# Task description:
Counting every line in the records below that holds "volume", give the total and add nothing.

(Records from a data collection)
--- START ---

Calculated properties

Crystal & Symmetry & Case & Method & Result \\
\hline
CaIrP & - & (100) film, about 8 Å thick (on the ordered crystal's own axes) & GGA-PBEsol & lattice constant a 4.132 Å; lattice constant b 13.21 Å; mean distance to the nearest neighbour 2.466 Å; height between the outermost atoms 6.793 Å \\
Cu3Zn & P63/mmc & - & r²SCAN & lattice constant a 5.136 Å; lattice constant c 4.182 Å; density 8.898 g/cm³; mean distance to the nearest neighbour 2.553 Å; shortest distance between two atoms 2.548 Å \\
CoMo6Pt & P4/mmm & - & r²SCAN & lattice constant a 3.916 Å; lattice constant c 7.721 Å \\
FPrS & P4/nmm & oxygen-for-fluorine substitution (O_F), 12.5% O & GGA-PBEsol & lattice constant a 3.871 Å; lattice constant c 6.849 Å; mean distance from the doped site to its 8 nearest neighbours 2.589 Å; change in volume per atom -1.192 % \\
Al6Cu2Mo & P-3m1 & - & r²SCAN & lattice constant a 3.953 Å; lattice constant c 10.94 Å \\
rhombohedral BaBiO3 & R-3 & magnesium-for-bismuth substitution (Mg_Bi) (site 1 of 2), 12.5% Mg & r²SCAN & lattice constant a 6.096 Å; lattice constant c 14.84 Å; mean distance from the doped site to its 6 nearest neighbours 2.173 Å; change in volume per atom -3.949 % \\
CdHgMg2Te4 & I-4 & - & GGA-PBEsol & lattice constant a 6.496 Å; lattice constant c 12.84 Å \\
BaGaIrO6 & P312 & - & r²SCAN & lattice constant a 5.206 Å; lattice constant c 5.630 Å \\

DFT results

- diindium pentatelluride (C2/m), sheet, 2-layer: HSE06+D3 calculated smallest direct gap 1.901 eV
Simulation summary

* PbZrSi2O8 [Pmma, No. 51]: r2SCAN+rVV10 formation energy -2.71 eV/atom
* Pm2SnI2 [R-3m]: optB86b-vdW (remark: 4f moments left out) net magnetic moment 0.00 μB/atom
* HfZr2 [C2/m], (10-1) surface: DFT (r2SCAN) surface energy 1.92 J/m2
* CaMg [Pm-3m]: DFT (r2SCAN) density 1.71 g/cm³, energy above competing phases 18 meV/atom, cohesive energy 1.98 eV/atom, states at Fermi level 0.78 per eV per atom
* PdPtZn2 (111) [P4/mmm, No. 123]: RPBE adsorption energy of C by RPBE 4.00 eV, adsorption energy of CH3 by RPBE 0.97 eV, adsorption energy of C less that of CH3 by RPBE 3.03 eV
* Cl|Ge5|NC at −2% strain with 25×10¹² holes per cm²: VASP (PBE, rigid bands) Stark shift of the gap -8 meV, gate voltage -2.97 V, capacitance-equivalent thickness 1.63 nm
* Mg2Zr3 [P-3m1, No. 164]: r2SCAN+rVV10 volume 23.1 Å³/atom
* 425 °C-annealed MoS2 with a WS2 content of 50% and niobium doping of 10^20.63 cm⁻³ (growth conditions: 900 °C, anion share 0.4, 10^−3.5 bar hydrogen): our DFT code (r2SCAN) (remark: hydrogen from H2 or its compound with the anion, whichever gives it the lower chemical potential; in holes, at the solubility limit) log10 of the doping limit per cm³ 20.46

--- END ---
--- START ---

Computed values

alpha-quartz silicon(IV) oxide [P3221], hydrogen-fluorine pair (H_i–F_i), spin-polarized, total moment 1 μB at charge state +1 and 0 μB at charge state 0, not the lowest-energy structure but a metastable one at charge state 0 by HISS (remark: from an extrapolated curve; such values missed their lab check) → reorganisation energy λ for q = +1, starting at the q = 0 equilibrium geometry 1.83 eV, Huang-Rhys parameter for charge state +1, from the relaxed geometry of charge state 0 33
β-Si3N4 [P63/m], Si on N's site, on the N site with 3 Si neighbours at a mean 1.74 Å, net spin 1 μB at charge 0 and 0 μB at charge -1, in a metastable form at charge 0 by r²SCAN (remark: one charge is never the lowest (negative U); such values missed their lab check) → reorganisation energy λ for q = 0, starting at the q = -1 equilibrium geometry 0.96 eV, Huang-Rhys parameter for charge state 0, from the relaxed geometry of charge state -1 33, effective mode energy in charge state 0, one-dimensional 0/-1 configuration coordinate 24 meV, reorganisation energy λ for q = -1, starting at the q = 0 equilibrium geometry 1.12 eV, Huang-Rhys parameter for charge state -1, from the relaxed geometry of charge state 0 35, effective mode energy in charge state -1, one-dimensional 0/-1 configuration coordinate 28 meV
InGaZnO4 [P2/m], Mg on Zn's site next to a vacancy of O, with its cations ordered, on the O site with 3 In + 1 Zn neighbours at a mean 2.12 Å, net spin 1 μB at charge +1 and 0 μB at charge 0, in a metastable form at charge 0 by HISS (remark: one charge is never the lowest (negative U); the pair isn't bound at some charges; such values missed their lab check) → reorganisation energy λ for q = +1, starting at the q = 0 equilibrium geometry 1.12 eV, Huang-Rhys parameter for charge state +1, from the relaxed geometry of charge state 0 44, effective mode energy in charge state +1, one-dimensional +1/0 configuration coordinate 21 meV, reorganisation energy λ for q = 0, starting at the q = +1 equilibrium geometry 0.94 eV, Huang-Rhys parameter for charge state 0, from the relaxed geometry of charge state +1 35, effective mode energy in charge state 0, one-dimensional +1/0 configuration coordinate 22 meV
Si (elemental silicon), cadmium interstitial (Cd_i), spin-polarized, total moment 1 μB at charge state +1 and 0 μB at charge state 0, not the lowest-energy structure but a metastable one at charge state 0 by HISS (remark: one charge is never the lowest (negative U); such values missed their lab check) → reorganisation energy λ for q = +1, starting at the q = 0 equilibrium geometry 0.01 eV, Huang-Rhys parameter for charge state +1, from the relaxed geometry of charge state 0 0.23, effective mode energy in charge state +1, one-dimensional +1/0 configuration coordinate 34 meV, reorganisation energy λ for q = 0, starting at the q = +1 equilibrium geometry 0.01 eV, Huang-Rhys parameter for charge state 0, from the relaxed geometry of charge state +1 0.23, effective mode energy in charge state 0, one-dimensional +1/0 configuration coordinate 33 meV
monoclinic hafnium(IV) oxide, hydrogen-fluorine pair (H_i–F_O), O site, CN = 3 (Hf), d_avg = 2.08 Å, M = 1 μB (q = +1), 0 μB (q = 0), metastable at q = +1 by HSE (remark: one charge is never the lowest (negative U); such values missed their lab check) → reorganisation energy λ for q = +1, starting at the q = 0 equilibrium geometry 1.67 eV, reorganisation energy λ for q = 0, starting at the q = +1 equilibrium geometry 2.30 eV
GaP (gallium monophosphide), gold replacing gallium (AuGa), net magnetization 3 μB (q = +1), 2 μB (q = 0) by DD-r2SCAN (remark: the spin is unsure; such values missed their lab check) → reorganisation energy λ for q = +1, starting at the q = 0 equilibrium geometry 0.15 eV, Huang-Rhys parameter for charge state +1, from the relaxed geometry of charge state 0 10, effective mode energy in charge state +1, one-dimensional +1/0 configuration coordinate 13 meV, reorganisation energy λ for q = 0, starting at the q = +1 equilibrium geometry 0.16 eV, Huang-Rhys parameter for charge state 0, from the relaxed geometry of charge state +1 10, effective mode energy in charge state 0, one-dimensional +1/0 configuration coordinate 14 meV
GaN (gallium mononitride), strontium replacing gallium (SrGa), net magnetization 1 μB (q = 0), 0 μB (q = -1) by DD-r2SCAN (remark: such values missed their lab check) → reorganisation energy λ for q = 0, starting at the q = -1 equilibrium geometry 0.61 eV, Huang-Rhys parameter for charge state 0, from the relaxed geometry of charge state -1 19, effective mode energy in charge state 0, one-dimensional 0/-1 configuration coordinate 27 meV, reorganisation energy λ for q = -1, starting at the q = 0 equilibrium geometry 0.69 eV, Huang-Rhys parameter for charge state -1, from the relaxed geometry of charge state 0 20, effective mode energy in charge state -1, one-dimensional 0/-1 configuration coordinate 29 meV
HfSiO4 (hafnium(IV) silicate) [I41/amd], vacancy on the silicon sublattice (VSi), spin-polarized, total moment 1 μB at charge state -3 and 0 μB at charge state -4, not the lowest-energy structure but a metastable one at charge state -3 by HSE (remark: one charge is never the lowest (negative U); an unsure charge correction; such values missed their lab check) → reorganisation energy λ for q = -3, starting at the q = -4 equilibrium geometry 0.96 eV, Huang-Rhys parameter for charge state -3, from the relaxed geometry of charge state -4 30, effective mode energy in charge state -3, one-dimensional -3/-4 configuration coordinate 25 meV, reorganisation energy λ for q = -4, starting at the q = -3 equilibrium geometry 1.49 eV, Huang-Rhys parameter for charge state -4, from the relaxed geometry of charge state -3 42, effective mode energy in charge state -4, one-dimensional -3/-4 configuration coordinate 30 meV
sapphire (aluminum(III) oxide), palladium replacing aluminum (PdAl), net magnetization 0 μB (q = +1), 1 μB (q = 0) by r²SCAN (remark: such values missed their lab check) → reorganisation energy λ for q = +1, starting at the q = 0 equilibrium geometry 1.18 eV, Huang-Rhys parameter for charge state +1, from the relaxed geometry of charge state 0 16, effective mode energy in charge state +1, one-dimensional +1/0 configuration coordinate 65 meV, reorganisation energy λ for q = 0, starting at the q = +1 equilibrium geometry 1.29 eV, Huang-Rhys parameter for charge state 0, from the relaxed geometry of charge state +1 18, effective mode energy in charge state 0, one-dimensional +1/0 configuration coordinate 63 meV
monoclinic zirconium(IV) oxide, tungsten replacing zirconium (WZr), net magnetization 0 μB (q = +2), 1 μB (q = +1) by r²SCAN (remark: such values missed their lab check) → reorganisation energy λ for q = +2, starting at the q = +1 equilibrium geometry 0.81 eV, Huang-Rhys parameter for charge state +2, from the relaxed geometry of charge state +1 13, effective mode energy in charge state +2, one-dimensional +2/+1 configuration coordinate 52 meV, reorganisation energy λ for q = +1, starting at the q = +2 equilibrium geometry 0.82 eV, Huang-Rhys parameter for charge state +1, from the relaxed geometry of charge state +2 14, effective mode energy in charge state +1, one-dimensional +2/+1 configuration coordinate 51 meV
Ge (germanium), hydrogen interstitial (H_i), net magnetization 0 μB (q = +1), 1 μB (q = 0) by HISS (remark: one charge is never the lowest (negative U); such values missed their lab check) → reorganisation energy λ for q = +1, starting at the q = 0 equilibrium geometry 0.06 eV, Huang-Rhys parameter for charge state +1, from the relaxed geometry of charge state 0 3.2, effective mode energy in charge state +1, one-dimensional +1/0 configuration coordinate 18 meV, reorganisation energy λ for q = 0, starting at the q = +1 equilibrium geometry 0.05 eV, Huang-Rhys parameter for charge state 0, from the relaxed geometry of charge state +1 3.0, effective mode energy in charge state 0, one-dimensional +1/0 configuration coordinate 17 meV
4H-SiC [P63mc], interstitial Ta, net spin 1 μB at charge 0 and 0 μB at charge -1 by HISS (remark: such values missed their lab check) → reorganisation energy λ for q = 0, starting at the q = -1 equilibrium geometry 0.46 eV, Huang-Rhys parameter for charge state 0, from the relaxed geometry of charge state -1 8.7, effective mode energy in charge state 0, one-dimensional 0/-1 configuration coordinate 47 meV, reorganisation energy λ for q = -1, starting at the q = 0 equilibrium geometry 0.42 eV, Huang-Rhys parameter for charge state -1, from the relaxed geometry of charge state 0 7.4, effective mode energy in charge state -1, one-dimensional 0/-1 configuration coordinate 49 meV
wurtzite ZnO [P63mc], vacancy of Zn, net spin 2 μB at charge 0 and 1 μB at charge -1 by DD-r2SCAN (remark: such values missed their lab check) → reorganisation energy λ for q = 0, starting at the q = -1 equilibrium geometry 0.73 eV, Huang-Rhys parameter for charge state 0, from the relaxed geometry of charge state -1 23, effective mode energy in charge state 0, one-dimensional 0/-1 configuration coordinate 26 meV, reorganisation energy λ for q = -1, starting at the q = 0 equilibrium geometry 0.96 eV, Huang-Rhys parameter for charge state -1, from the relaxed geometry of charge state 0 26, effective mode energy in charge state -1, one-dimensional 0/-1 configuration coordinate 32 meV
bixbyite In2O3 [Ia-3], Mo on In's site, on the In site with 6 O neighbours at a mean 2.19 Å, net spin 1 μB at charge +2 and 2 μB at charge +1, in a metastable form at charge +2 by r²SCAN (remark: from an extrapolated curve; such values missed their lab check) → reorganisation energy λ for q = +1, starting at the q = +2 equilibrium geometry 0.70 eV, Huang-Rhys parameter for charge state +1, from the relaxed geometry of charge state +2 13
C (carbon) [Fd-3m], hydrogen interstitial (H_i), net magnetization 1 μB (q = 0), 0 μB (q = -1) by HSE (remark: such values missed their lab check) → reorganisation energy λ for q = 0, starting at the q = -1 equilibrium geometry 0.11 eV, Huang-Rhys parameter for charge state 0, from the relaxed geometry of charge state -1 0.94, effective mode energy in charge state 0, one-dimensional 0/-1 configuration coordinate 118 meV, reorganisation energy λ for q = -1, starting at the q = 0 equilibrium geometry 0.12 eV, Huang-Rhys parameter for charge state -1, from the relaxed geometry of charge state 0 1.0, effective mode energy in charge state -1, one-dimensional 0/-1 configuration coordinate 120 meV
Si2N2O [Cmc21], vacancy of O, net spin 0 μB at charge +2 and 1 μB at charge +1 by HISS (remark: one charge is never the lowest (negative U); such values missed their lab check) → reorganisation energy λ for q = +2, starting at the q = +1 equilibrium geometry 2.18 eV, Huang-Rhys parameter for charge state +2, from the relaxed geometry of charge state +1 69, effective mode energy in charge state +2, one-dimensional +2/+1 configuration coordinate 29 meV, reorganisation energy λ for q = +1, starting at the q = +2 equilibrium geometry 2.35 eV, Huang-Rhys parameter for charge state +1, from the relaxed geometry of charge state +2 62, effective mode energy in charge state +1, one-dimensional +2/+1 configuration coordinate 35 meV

--- END ---

# Answer section:
3